• _About this exercise_
Of the lines listed below, return exactly those that run from the line containing "With DFT (r2SCAN), we obtain for the calcium" through the line containing "Calculations on GaAl2B2N5", both included.

• _Data section_
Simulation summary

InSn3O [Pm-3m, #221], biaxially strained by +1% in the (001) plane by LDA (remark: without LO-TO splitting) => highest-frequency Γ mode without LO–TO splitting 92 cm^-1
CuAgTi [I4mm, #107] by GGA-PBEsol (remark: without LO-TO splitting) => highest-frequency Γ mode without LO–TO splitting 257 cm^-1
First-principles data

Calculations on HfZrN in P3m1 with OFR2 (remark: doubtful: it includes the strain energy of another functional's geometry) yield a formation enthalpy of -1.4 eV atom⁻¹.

--

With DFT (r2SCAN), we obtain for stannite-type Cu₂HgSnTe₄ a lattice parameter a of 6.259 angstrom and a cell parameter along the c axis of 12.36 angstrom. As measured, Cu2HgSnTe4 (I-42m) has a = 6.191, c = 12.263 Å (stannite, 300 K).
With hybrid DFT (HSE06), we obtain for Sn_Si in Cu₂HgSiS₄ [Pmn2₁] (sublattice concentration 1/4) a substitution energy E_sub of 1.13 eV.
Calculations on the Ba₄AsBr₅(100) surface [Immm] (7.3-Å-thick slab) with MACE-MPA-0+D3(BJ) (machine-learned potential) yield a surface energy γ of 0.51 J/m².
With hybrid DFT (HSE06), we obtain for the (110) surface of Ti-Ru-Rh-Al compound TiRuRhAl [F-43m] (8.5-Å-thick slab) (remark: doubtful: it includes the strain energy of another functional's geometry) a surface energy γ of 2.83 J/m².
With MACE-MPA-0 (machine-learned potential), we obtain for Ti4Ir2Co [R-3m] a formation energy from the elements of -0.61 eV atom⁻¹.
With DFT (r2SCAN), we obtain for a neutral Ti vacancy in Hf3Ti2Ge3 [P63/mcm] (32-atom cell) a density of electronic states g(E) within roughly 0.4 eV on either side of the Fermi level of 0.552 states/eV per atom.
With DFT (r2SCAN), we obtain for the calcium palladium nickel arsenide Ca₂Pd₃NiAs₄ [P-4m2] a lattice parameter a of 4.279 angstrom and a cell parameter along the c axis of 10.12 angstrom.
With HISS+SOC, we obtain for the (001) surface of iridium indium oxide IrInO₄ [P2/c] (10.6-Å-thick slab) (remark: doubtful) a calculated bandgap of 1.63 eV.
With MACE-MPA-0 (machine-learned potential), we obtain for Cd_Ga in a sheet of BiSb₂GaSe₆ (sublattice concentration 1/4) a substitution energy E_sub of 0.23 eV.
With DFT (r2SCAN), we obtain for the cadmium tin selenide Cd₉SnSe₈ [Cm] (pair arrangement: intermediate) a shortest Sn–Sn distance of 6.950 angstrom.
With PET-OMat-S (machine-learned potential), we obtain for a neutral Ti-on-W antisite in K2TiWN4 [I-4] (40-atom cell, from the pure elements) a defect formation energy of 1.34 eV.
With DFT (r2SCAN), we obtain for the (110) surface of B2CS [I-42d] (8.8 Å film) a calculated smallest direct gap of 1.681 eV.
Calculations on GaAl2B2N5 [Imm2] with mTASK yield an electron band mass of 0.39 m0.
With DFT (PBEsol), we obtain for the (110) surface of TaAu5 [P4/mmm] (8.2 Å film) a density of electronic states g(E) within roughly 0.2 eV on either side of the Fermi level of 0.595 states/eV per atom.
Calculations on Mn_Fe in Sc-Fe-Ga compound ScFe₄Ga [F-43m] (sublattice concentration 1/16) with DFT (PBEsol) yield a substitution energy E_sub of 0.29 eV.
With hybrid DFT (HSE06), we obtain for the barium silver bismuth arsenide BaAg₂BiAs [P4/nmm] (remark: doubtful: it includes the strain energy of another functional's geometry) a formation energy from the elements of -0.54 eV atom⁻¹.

• _Reply to the task_
With DFT (r2SCAN), we obtain for the calcium palladium nickel arsenide Ca₂Pd₃NiAs₄ [P-4m2] a lattice parameter a of 4.279 angstrom and a cell parameter along the c axis of 10.12 angstrom.
With HISS+SOC, we obtain for the (001) surface of iridium indium oxide IrInO₄ [P2/c] (10.6-Å-thick slab) (remark: doubtful) a calculated bandgap of 1.63 eV.
With MACE-MPA-0 (machine-learned potential), we obtain for Cd_Ga in a sheet of BiSb₂GaSe₆ (sublattice concentration 1/4) a substitution energy E_sub of 0.23 eV.
With DFT (r2SCAN), we obtain for the cadmium tin selenide Cd₉SnSe₈ [Cm] (pair arrangement: intermediate) a shortest Sn–Sn distance of 6.950 angstrom.
With PET-OMat-S (machine-learned potential), we obtain for a neutral Ti-on-W antisite in K2TiWN4 [I-4] (40-atom cell, from the pure elements) a defect formation energy of 1.34 eV.
With DFT (r2SCAN), we obtain for the (110) surface of B2CS [I-42d] (8.8 Å film) a calculated smallest direct gap of 1.681 eV.
Calculations on GaAl2B2N5 [Imm2] with mTASK yield an electron band mass of 0.39 m0.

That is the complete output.